Take the entries below and print, exactly, the stretch from the line containing "According to ML-r2SCAN+rVV10, amorphous Ge37Ti29Si21Zr13" through the line containing "According to ML-r2SCAN+rVV10, amorphous WO3–SiO2–TiO2–ZnO", both included.

--- STORED DATA ---
^^^^^^^^
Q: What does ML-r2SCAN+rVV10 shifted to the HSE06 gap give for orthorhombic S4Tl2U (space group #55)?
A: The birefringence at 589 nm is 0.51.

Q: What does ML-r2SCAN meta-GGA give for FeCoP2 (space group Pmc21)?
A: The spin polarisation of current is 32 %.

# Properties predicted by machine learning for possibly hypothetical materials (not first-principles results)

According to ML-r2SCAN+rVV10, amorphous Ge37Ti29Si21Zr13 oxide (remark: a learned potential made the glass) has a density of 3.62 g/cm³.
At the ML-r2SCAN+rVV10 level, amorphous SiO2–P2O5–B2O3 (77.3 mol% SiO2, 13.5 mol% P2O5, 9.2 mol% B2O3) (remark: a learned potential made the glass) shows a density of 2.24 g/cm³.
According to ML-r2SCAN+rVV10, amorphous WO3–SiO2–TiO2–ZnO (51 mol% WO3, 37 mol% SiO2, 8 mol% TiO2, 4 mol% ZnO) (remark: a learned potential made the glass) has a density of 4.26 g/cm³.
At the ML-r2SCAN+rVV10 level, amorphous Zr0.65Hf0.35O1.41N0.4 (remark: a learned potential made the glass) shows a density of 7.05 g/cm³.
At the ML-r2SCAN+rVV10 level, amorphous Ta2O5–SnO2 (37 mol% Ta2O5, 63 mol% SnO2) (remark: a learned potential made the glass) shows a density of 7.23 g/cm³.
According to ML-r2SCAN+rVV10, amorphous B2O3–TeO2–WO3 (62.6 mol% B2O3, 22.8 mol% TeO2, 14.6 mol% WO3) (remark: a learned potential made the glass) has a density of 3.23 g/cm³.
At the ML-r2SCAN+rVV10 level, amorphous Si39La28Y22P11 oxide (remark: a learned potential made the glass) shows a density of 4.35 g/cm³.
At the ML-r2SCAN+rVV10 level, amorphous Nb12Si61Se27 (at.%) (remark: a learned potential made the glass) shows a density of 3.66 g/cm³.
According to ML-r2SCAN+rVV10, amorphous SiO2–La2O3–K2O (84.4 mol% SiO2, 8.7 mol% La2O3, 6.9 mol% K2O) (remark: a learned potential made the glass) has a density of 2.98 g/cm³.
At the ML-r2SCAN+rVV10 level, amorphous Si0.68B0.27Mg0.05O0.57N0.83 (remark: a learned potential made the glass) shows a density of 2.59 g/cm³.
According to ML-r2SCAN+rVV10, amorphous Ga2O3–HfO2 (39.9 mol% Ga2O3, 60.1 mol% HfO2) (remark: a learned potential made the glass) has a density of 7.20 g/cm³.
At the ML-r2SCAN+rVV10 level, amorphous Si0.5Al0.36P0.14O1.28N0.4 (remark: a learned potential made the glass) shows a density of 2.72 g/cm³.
^^^^^^^^
--- RESPONSE ---
According to ML-r2SCAN+rVV10, amorphous Ge37Ti29Si21Zr13 oxide (remark: a learned potential made the glass) has a density of 3.62 g/cm³.
At the ML-r2SCAN+rVV10 level, amorphous SiO2–P2O5–B2O3 (77.3 mol% SiO2, 13.5 mol% P2O5, 9.2 mol% B2O3) (remark: a learned potential made the glass) shows a density of 2.24 g/cm³.
According to ML-r2SCAN+rVV10, amorphous WO3–SiO2–TiO2–ZnO (51 mol% WO3, 37 mol% SiO2, 8 mol% TiO2, 4 mol% ZnO) (remark: a learned potential made the glass) has a density of 4.26 g/cm³.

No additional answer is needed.